*WHAT TO WORK ON*: Exact copies of all the entries below are expected in the answer.

*Extracted records*:
-------------------------

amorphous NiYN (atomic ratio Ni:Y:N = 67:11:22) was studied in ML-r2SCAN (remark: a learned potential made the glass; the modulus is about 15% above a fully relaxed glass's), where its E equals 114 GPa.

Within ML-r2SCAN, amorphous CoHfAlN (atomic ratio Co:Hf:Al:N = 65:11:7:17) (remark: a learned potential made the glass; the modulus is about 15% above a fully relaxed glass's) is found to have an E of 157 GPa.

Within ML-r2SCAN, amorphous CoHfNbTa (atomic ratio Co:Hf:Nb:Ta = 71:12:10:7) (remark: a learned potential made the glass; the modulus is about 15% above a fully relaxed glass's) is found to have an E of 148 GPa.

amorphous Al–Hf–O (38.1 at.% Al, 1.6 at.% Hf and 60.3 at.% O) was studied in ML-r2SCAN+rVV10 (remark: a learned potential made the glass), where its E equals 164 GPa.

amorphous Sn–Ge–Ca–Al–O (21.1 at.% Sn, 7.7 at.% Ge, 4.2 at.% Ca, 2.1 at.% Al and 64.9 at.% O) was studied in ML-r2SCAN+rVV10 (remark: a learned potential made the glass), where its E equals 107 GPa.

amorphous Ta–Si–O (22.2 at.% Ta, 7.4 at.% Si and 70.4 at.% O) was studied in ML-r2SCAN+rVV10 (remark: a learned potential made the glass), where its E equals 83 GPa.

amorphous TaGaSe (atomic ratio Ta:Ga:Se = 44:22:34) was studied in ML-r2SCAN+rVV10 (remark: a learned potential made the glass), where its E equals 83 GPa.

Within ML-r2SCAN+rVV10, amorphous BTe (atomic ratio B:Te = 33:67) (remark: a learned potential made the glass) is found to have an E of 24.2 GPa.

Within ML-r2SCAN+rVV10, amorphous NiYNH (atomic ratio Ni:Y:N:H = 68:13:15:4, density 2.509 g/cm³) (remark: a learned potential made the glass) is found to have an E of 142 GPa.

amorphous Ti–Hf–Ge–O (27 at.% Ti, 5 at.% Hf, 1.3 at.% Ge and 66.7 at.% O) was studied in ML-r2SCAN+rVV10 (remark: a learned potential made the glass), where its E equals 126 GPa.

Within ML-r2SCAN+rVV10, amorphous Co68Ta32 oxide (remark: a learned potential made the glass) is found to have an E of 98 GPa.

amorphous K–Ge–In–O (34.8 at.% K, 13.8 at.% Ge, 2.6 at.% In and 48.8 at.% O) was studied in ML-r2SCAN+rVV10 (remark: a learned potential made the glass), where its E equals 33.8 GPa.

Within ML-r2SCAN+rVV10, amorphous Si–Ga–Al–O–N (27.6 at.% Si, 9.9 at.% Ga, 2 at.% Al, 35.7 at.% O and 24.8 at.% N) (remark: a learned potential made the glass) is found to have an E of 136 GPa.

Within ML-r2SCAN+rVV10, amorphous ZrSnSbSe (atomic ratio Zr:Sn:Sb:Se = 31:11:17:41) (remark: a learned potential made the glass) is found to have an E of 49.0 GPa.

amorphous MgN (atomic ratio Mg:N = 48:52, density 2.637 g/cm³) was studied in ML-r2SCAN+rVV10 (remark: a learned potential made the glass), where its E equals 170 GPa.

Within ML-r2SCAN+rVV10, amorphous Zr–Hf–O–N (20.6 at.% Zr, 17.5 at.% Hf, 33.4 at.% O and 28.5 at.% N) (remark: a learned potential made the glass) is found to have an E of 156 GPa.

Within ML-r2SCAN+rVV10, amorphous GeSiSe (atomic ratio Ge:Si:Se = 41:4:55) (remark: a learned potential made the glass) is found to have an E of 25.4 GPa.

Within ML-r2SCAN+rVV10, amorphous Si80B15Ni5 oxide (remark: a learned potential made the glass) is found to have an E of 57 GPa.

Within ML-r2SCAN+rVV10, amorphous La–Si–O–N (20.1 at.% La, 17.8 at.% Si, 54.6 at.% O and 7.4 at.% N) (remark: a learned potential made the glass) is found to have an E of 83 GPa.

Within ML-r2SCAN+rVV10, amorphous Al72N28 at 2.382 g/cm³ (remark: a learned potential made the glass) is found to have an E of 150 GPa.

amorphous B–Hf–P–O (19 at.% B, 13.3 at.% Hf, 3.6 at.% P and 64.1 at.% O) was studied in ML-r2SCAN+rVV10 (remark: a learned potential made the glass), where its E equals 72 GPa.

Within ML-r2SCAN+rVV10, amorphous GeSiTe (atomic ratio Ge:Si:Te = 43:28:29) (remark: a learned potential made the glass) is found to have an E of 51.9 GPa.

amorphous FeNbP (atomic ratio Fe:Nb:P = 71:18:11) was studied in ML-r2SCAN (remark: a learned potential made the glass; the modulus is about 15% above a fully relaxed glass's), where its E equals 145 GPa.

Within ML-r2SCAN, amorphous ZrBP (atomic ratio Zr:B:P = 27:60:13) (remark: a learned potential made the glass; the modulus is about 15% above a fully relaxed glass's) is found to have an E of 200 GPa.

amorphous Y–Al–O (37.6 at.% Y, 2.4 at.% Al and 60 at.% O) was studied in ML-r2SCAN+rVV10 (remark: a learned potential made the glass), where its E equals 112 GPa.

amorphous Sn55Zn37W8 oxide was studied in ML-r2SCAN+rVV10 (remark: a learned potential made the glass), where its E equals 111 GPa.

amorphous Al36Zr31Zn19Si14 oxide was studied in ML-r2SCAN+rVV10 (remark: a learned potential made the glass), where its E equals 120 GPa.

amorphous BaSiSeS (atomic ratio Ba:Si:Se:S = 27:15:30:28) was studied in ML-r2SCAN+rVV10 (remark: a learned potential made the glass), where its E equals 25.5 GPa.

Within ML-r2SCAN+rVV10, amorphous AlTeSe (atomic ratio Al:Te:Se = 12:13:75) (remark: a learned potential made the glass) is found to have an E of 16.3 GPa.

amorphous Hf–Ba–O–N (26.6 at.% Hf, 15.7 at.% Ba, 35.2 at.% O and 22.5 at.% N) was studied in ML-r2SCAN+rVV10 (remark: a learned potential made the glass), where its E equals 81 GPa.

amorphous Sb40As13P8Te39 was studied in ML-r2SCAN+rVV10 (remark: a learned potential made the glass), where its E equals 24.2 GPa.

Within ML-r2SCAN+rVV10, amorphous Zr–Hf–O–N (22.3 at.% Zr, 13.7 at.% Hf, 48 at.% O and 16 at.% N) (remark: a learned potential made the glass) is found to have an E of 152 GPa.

-------------------------

*TASK RESULT*:
amorphous NiYN (atomic ratio Ni:Y:N = 67:11:22) was studied in ML-r2SCAN (remark: a learned potential made the glass; the modulus is about 15% above a fully relaxed glass's), where its E equals 114 GPa.

Within ML-r2SCAN, amorphous CoHfAlN (atomic ratio Co:Hf:Al:N = 65:11:7:17) (remark: a learned potential made the glass; the modulus is about 15% above a fully relaxed glass's) is found to have an E of 157 GPa.

Within ML-r2SCAN, amorphous CoHfNbTa (atomic ratio Co:Hf:Nb:Ta = 71:12:10:7) (remark: a learned potential made the glass; the modulus is about 15% above a fully relaxed glass's) is found to have an E of 148 GPa.

amorphous Al–Hf–O (38.1 at.% Al, 1.6 at.% Hf and 60.3 at.% O) was studied in ML-r2SCAN+rVV10 (remark: a learned potential made the glass), where its E equals 164 GPa.

amorphous Sn–Ge–Ca–Al–O (21.1 at.% Sn, 7.7 at.% Ge, 4.2 at.% Ca, 2.1 at.% Al and 64.9 at.% O) was studied in ML-r2SCAN+rVV10 (remark: a learned potential made the glass), where its E equals 107 GPa.

amorphous Ta–Si–O (22.2 at.% Ta, 7.4 at.% Si and 70.4 at.% O) was studied in ML-r2SCAN+rVV10 (remark: a learned potential made the glass), where its E equals 83 GPa.

amorphous TaGaSe (atomic ratio Ta:Ga:Se = 44:22:34) was studied in ML-r2SCAN+rVV10 (remark: a learned potential made the glass), where its E equals 83 GPa.

Within ML-r2SCAN+rVV10, amorphous BTe (atomic ratio B:Te = 33:67) (remark: a learned potential made the glass) is found to have an E of 24.2 GPa.

Within ML-r2SCAN+rVV10, amorphous NiYNH (atomic ratio Ni:Y:N:H = 68:13:15:4, density 2.509 g/cm³) (remark: a learned potential made the glass) is found to have an E of 142 GPa.

amorphous Ti–Hf–Ge–O (27 at.% Ti, 5 at.% Hf, 1.3 at.% Ge and 66.7 at.% O) was studied in ML-r2SCAN+rVV10 (remark: a learned potential made the glass), where its E equals 126 GPa.

Within ML-r2SCAN+rVV10, amorphous Co68Ta32 oxide (remark: a learned potential made the glass) is found to have an E of 98 GPa.

amorphous K–Ge–In–O (34.8 at.% K, 13.8 at.% Ge, 2.6 at.% In and 48.8 at.% O) was studied in ML-r2SCAN+rVV10 (remark: a learned potential made the glass), where its E equals 33.8 GPa.

Within ML-r2SCAN+rVV10, amorphous Si–Ga–Al–O–N (27.6 at.% Si, 9.9 at.% Ga, 2 at.% Al, 35.7 at.% O and 24.8 at.% N) (remark: a learned potential made the glass) is found to have an E of 136 GPa.

Within ML-r2SCAN+rVV10, amorphous ZrSnSbSe (atomic ratio Zr:Sn:Sb:Se = 31:11:17:41) (remark: a learned potential made the glass) is found to have an E of 49.0 GPa.

amorphous MgN (atomic ratio Mg:N = 48:52, density 2.637 g/cm³) was studied in ML-r2SCAN+rVV10 (remark: a learned potential made the glass), where its E equals 170 GPa.

Within ML-r2SCAN+rVV10, amorphous Zr–Hf–O–N (20.6 at.% Zr, 17.5 at.% Hf, 33.4 at.% O and 28.5 at.% N) (remark: a learned potential made the glass) is found to have an E of 156 GPa.

Within ML-r2SCAN+rVV10, amorphous GeSiSe (atomic ratio Ge:Si:Se = 41:4:55) (remark: a learned potential made the glass) is found to have an E of 25.4 GPa.

Within ML-r2SCAN+rVV10, amorphous Si80B15Ni5 oxide (remark: a learned potential made the glass) is found to have an E of 57 GPa.

Within ML-r2SCAN+rVV10, amorphous La–Si–O–N (20.1 at.% La, 17.8 at.% Si, 54.6 at.% O and 7.4 at.% N) (remark: a learned potential made the glass) is found to have an E of 83 GPa.

Within ML-r2SCAN+rVV10, amorphous Al72N28 at 2.382 g/cm³ (remark: a learned potential made the glass) is found to have an E of 150 GPa.

amorphous B–Hf–P–O (19 at.% B, 13.3 at.% Hf, 3.6 at.% P and 64.1 at.% O) was studied in ML-r2SCAN+rVV10 (remark: a learned potential made the glass), where its E equals 72 GPa.

Within ML-r2SCAN+rVV10, amorphous GeSiTe (atomic ratio Ge:Si:Te = 43:28:29) (remark: a learned potential made the glass) is found to have an E of 51.9 GPa.

amorphous FeNbP (atomic ratio Fe:Nb:P = 71:18:11) was studied in ML-r2SCAN (remark: a learned potential made the glass; the modulus is about 15% above a fully relaxed glass's), where its E equals 145 GPa.

Within ML-r2SCAN, amorphous ZrBP (atomic ratio Zr:B:P = 27:60:13) (remark: a learned potential made the glass; the modulus is about 15% above a fully relaxed glass's) is found to have an E of 200 GPa.

amorphous Y–Al–O (37.6 at.% Y, 2.4 at.% Al and 60 at.% O) was studied in ML-r2SCAN+rVV10 (remark: a learned potential made the glass), where its E equals 112 GPa.

amorphous Sn55Zn37W8 oxide was studied in ML-r2SCAN+rVV10 (remark: a learned potential made the glass), where its E equals 111 GPa.

amorphous Al36Zr31Zn19Si14 oxide was studied in ML-r2SCAN+rVV10 (remark: a learned potential made the glass), where its E equals 120 GPa.

amorphous BaSiSeS (atomic ratio Ba:Si:Se:S = 27:15:30:28) was studied in ML-r2SCAN+rVV10 (remark: a learned potential made the glass), where its E equals 25.5 GPa.

Within ML-r2SCAN+rVV10, amorphous AlTeSe (atomic ratio Al:Te:Se = 12:13:75) (remark: a learned potential made the glass) is found to have an E of 16.3 GPa.

amorphous Hf–Ba–O–N (26.6 at.% Hf, 15.7 at.% Ba, 35.2 at.% O and 22.5 at.% N) was studied in ML-r2SCAN+rVV10 (remark: a learned potential made the glass), where its E equals 81 GPa.

amorphous Sb40As13P8Te39 was studied in ML-r2SCAN+rVV10 (remark: a learned potential made the glass), where its E equals 24.2 GPa.

Within ML-r2SCAN+rVV10, amorphous Zr–Hf–O–N (22.3 at.% Zr, 13.7 at.% Hf, 48 at.% O and 16 at.% N) (remark: a learned potential made the glass) is found to have an E of 152 GPa.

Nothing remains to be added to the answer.